- PROBLEM DETAILS -
Locate all lines in the data below that hold "constant" and show them.

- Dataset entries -
=== Begin Enclosure ===

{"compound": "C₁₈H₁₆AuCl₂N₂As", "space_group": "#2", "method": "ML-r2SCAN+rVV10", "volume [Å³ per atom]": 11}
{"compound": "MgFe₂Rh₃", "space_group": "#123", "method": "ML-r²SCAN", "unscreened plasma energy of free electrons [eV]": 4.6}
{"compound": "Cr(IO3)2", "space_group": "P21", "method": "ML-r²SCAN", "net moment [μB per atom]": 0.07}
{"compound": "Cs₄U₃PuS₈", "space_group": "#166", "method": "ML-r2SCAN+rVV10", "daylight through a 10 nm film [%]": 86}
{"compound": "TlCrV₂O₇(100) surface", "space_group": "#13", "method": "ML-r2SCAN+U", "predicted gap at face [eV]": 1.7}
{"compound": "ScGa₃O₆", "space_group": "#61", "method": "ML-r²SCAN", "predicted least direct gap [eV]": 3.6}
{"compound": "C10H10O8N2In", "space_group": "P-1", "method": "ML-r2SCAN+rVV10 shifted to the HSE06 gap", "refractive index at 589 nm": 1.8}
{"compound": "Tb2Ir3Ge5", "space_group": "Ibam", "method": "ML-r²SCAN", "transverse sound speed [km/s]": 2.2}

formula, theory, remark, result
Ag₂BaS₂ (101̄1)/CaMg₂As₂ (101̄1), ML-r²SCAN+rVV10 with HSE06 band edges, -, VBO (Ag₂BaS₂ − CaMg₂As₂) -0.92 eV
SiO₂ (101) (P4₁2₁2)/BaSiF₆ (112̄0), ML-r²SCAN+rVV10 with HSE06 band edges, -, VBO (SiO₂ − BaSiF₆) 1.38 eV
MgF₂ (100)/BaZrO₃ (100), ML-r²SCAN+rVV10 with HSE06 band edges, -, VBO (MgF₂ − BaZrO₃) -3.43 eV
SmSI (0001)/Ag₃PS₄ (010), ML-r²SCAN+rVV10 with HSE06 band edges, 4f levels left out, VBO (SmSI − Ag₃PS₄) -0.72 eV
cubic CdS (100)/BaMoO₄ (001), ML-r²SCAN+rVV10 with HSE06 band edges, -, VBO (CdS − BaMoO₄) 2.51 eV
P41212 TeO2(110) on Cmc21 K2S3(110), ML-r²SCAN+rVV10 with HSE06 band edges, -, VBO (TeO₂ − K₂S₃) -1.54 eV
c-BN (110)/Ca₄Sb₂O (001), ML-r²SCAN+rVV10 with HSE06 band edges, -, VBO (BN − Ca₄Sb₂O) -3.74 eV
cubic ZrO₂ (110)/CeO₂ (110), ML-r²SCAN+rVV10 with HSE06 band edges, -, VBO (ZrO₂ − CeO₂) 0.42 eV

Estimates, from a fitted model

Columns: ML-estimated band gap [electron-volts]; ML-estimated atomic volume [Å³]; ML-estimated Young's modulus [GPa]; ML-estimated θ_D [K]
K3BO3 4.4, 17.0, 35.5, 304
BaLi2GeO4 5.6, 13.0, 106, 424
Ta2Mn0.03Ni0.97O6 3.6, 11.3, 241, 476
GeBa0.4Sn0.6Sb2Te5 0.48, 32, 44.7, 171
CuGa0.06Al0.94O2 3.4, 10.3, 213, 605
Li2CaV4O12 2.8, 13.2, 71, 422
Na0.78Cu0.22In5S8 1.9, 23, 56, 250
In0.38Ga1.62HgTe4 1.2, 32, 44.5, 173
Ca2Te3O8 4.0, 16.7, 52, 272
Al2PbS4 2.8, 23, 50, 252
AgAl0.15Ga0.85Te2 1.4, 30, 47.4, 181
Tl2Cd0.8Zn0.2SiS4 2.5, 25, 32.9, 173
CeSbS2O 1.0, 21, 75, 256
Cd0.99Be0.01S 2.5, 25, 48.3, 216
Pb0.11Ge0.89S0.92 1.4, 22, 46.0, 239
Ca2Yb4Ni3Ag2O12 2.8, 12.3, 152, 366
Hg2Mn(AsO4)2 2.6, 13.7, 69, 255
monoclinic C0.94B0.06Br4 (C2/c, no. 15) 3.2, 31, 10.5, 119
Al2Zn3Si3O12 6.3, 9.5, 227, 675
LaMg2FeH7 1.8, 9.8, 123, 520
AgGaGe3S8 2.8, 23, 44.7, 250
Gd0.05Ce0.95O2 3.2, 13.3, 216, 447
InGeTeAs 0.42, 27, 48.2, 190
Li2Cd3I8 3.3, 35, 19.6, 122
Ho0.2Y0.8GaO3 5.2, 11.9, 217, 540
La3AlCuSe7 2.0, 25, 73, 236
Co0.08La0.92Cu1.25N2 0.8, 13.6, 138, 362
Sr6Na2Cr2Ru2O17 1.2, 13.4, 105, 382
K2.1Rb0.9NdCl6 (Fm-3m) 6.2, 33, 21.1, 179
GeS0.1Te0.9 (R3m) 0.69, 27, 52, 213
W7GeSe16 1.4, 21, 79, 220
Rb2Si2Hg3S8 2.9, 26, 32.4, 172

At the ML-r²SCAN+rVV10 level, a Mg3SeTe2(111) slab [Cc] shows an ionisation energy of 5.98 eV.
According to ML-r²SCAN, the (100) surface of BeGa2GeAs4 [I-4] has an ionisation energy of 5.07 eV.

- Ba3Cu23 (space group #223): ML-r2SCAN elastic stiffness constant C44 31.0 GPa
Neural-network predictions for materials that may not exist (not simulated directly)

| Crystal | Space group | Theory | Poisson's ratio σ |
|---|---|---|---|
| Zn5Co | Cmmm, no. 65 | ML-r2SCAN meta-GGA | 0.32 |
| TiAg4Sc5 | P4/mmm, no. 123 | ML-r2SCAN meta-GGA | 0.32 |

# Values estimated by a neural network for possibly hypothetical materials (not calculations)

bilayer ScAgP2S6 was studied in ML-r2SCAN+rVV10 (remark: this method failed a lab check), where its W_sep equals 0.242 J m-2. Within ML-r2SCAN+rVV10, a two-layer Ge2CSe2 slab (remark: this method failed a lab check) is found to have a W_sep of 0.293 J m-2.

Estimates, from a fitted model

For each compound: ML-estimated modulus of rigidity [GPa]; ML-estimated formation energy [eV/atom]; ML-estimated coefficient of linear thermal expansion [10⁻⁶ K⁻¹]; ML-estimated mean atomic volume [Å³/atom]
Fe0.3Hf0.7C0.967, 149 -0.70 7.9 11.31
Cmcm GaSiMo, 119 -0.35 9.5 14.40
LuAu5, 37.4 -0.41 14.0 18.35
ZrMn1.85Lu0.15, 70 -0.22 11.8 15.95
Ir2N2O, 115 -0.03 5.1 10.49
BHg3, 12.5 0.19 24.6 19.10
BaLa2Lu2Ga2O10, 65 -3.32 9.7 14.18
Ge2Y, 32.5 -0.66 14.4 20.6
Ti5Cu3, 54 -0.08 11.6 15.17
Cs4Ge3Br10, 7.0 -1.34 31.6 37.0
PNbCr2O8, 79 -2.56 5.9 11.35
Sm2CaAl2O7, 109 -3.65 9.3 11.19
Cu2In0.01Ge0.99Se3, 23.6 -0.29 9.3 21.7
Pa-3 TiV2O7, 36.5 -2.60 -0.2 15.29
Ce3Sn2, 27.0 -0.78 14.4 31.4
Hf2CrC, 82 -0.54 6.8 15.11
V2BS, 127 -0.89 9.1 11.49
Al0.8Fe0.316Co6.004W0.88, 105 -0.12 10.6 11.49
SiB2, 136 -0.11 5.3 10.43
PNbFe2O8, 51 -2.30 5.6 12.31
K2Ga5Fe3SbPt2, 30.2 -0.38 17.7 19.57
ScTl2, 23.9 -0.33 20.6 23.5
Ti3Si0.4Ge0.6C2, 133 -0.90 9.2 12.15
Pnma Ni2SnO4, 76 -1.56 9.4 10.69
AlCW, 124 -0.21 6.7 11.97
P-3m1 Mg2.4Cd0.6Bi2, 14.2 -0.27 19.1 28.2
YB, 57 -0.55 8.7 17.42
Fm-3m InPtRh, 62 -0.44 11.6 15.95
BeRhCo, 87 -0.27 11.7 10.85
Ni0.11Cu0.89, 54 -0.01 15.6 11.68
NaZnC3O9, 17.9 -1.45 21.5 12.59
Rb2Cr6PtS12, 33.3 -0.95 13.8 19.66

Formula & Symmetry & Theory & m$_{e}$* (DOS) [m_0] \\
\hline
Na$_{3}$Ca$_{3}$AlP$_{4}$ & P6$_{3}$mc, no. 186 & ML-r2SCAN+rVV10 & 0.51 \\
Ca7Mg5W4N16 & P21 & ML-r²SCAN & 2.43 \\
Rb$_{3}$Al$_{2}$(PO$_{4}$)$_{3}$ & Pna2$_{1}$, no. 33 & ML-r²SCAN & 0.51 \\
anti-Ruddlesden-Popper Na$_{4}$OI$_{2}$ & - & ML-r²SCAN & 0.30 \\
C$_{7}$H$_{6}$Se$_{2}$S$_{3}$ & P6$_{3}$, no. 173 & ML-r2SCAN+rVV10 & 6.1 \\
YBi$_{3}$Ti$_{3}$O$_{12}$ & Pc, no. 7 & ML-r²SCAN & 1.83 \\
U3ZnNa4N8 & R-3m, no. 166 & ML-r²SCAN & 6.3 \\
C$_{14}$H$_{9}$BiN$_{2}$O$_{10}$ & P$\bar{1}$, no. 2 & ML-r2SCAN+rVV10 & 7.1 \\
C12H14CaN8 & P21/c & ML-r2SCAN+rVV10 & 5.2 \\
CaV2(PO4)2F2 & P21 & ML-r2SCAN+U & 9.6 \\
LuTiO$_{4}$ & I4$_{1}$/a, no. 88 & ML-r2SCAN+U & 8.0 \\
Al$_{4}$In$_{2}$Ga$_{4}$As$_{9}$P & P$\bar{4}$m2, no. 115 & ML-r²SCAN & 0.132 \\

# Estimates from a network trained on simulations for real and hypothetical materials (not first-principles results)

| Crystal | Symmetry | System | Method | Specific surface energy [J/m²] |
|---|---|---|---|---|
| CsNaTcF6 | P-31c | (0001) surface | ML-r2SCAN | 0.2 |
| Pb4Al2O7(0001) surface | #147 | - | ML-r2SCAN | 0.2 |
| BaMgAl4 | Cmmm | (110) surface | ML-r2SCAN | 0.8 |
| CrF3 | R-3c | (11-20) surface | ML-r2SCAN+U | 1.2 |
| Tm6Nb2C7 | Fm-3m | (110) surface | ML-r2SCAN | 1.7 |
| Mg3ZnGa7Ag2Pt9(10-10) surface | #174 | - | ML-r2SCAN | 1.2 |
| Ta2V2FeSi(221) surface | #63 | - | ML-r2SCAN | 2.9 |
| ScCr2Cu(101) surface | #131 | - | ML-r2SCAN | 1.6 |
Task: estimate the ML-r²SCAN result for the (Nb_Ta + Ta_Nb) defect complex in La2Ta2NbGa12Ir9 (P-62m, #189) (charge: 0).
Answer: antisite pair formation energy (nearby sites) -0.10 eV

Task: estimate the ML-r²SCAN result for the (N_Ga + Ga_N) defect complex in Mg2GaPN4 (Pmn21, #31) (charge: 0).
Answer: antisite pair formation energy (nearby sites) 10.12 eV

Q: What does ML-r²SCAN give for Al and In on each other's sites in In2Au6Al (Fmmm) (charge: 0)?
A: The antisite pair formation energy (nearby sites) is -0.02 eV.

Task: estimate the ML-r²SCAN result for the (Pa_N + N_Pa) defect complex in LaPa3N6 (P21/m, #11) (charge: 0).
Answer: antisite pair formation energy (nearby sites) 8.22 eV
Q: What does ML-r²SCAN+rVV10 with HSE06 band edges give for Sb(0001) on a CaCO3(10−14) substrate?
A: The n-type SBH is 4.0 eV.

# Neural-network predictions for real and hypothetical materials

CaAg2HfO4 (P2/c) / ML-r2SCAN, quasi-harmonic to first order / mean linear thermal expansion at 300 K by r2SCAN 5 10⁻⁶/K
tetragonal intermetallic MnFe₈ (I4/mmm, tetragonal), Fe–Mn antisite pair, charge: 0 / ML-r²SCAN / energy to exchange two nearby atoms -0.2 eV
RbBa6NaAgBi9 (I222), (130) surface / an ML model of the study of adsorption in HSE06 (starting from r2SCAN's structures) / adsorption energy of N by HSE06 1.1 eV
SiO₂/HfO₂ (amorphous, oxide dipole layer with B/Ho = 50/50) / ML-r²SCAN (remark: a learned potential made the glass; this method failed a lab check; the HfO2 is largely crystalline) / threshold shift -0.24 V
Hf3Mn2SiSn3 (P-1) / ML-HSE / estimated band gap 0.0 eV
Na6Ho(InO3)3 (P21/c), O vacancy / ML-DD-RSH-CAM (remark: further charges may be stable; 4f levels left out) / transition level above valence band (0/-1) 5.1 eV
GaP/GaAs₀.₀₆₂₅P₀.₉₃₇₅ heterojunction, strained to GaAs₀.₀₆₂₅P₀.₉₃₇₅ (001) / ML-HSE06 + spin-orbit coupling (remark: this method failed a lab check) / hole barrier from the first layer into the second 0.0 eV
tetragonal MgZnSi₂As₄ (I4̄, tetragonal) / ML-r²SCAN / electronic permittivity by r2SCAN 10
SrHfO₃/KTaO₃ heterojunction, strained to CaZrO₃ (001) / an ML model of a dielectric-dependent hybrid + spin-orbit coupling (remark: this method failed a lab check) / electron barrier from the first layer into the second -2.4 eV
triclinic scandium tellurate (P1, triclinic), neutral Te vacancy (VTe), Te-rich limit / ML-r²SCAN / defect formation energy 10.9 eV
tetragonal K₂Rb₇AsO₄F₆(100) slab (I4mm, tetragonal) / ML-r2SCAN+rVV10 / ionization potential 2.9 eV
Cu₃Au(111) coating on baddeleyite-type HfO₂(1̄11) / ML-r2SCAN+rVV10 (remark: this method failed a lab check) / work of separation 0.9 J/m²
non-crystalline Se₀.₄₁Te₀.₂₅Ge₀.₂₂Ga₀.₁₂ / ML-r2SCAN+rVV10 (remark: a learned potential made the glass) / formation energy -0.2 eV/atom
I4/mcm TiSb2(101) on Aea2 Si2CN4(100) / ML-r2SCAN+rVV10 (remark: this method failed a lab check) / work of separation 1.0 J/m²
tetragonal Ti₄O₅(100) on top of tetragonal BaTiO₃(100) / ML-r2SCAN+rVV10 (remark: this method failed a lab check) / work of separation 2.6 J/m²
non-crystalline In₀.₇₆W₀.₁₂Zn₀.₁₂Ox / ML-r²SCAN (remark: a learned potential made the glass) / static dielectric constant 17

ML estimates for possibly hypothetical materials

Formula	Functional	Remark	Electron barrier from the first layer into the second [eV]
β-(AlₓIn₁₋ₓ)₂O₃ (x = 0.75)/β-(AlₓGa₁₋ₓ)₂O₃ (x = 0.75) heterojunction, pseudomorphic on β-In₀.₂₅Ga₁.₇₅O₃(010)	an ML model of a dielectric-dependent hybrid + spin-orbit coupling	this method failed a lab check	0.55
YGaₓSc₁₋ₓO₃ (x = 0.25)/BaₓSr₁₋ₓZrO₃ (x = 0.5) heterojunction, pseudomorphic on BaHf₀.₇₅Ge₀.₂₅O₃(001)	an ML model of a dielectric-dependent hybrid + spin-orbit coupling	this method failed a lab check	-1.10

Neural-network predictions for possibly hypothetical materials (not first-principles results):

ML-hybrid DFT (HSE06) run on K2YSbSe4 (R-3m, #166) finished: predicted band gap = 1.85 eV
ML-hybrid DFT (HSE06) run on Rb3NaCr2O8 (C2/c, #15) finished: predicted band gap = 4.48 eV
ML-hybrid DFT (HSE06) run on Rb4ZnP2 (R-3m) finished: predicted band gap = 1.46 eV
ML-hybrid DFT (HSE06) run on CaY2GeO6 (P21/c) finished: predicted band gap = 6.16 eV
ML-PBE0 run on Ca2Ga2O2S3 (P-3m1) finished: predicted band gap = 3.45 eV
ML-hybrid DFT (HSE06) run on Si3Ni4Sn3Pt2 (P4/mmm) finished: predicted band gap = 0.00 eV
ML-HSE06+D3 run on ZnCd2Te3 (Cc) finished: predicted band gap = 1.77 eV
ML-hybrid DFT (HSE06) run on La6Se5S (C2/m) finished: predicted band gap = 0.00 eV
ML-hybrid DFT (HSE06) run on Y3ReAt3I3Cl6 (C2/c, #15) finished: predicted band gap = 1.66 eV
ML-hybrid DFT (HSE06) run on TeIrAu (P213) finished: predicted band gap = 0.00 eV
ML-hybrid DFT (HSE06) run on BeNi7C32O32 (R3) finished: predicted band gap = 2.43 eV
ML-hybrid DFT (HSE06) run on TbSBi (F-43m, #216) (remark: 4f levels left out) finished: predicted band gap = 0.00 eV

=== End Enclosure ===

- RESPONSE AREA -
- Ba3Cu23 (space group #223): ML-r2SCAN elastic stiffness constant C44 31.0 GPa
non-crystalline In₀.₇₆W₀.₁₂Zn₀.₁₂Ox / ML-r²SCAN (remark: a learned potential made the glass) / static dielectric constant 17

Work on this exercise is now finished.